PROBLEM DESCRIPTION: The word "materials" occurs in some lines of the data. Return each such line.
*** Begin section ***
Approximate values from a learned model for real and hypothetical materials

| Formula | Symmetry | System | Theory | Remark | (0/−1) charge transition level above the VBM [eV] |
|---|---|---|---|---|---|
| magnesium phosphide | Ia-3 | substitutional Li on the Mg site (Li_Mg) | ML-r²SCAN with HSE06 band edges | further charges may be stable | 0.4 |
Predictions of a model fitted to DFT for materials that may not exist

Compound	Space group	Functional	Hole-polaron mass m_pol [m_e]
La₃Zn₂BAs₂O₅	Pnma, #62	ML-DFT-r2SCAN	0.80
Y₃ONS₂	C2/m, #12	ML-DFT-r2SCAN	2.49
Al₅In₂As₇	R3m, #160	ML-DFT-r2SCAN	0.67
Sr2Li9MgSb5	P4/nmm	ML-r2SCAN+rVV10 and r2SCAN	0.44
Sr2B2O5	P21/m	ML-DFT-r2SCAN	11.0
Gd₂Ag₂O₂SeS	P4mm, #99	ML-DFT-r2SCAN	1.39
Ca₄Zr₃S₁₀	I4/mmm, #139	ML-r2SCAN+rVV10 and r2SCAN	1.22
SrZnO2	Pna21	ML-DFT-r2SCAN	10.1
PdAuGa₂I₄	I-4, #82	ML-r2SCAN+rVV10 and r2SCAN	1.00
Li3Y2PuS6	C2/m	ML-DFT-r2SCAN	6.4
Ag2Al2TeS3	C2	ML-DFT-r2SCAN	1.07
Sr₃SmRhS₆	R-3c, #167	ML-DFT-r2SCAN	2.85
Cs4ZnCu2HgCl12	P-3	ML-r2SCAN+rVV10 and r2SCAN	4.4
Sr₃MgTa₂O₉	P-3m1, #164	ML-DFT-r2SCAN	5.7
BaSiN₂	Cmce, #64	ML-DFT-r2SCAN	2.39
beta-ZrNI	-	ML-r2SCAN+rVV10 and r2SCAN	0.78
*** End section ***
EXERCISE ANSWER:
Approximate values from a learned model for real and hypothetical materials
Predictions of a model fitted to DFT for materials that may not exist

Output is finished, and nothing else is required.